## WHAT YOU WILL DO
Begin with the first line of the entries below. Copy each line exactly, stopping after the one that contains "pair of neutral Ru and Pt".

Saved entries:
=== Section Start ===

Computed values

formula & case & theory & remark & result \\
\hline
pair of neutral Cr and Zr atoms in vacuum & lowest electronic state found, relative to the separate atoms & scalar-relativistic Hartree-Fock & not checked against measurements & interaction energy ΔE$_{int}$ at 2 Å 2.711 eV \\
pair of neutral H and Os atoms in vacuum & lowest electronic state found, relative to the separate atoms & scalar-relativistic PBE0 & not checked against measurements & interaction energy ΔE$_{int}$ at 0.3 Å 508.7 eV; interaction energy ΔE$_{int}$ at 0.35 Å 350.1 eV; interaction energy ΔE$_{int}$ at 0.4 Å 248.4 eV \\
pair of neutral Te and Ba atoms in vacuum & lowest electronic state found, relative to the separate atoms & scalar-relativistic MP2 & not checked against measurements & interaction energy ΔE$_{int}$ at 1 Å 341.4 eV; interaction energy ΔE$_{int}$ at 1.1 Å 231.0 eV; interaction energy ΔE$_{int}$ at 1.2 Å 160.2 eV; interaction energy ΔE$_{int}$ at 1.3 Å 112.9 eV; interaction energy ΔE$_{int}$ at 1.4 Å 80.14 eV; interaction energy ΔE$_{int}$ at 1.5 Å 56.75 eV \\
pair of neutral Ru and Pt atoms in vacuum & lowest electronic state found, relative to the separate atoms & scalar-relativistic MP2 & not checked against measurements; lacks spin-orbit coupling, which matters here; less sure, as one determinant describes the pair poorly & interaction energy ΔE$_{int}$ at 2.2 Å -2.910 eV \\
pair of neutral F and Ar atoms in vacuum & lowest electronic state found, relative to the separate atoms & scalar-relativistic r2SCAN & not checked against measurements & interaction energy ΔE$_{int}$ at 0.35 Å 1062.4 eV; interaction energy ΔE$_{int}$ at 0.4 Å 776.2 eV; interaction energy ΔE$_{int}$ at 0.45 Å 587.7 eV; interaction energy ΔE$_{int}$ at 0.5 Å 450.0 eV; interaction energy ΔE$_{int}$ at 0.6 Å 254.6 eV; interaction energy ΔE$_{int}$ at 0.7 Å 143.0 eV \\
an isolated pair of neutral Co and Cu atoms & lowest electronic state found, relative to the separate atoms & scalar-relativistic ωB97M-V & not checked against measurements & interaction energy ΔE$_{int}$ at 1.2 Å 30.23 eV; interaction energy ΔE$_{int}$ at 1.3 Å 19.00 eV; interaction energy ΔE$_{int}$ at 1.4 Å 11.74 eV; interaction energy ΔE$_{int}$ at 1.5 Å 6.900 eV; interaction energy ΔE$_{int}$ at 1.6 Å 3.731 eV; interaction energy ΔE$_{int}$ at 1.8 Å 0.373 eV \\
an isolated pair of neutral Si and K atoms & lowest electronic state found, relative to the separate atoms & scalar-relativistic PBE0 & not checked against measurements & interaction energy ΔE$_{int}$ at 0.45 Å 883.8 eV; interaction energy ΔE$_{int}$ at 0.5 Å 657.1 eV; interaction energy ΔE$_{int}$ at 0.6 Å 391.8 eV; interaction energy ΔE$_{int}$ at 0.7 Å 254.2 eV; interaction energy ΔE$_{int}$ at 0.8 Å 175.0 eV; interaction energy ΔE$_{int}$ at 0.9 Å 121.7 eV \\
pair of neutral Ru and Te atoms in vacuum & lowest electronic state found, relative to the separate atoms & scalar-relativistic r2SCAN & not checked against measurements & interaction energy ΔE$_{int}$ at 0.35 Å 8751.7 eV; interaction energy ΔE$_{int}$ at 0.4 Å 6029.6 eV; interaction energy ΔE$_{int}$ at 0.45 Å 4351.0 eV; interaction energy ΔE$_{int}$ at 0.5 Å 3237.8 eV; interaction energy ΔE$_{int}$ at 0.6 Å 1851.3 eV; interaction energy ΔE$_{int}$ at 0.7 Å 1064.3 eV \\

=== Section End ===

## TASK RESPONSE
Computed values

formula & case & theory & remark & result \\
\hline
pair of neutral Cr and Zr atoms in vacuum & lowest electronic state found, relative to the separate atoms & scalar-relativistic Hartree-Fock & not checked against measurements & interaction energy ΔE$_{int}$ at 2 Å 2.711 eV \\
pair of neutral H and Os atoms in vacuum & lowest electronic state found, relative to the separate atoms & scalar-relativistic PBE0 & not checked against measurements & interaction energy ΔE$_{int}$ at 0.3 Å 508.7 eV; interaction energy ΔE$_{int}$ at 0.35 Å 350.1 eV; interaction energy ΔE$_{int}$ at 0.4 Å 248.4 eV \\
pair of neutral Te and Ba atoms in vacuum & lowest electronic state found, relative to the separate atoms & scalar-relativistic MP2 & not checked against measurements & interaction energy ΔE$_{int}$ at 1 Å 341.4 eV; interaction energy ΔE$_{int}$ at 1.1 Å 231.0 eV; interaction energy ΔE$_{int}$ at 1.2 Å 160.2 eV; interaction energy ΔE$_{int}$ at 1.3 Å 112.9 eV; interaction energy ΔE$_{int}$ at 1.4 Å 80.14 eV; interaction energy ΔE$_{int}$ at 1.5 Å 56.75 eV \\
pair of neutral Ru and Pt atoms in vacuum & lowest electronic state found, relative to the separate atoms & scalar-relativistic MP2 & not checked against measurements; lacks spin-orbit coupling, which matters here; less sure, as one determinant describes the pair poorly & interaction energy ΔE$_{int}$ at 2.2 Å -2.910 eV \\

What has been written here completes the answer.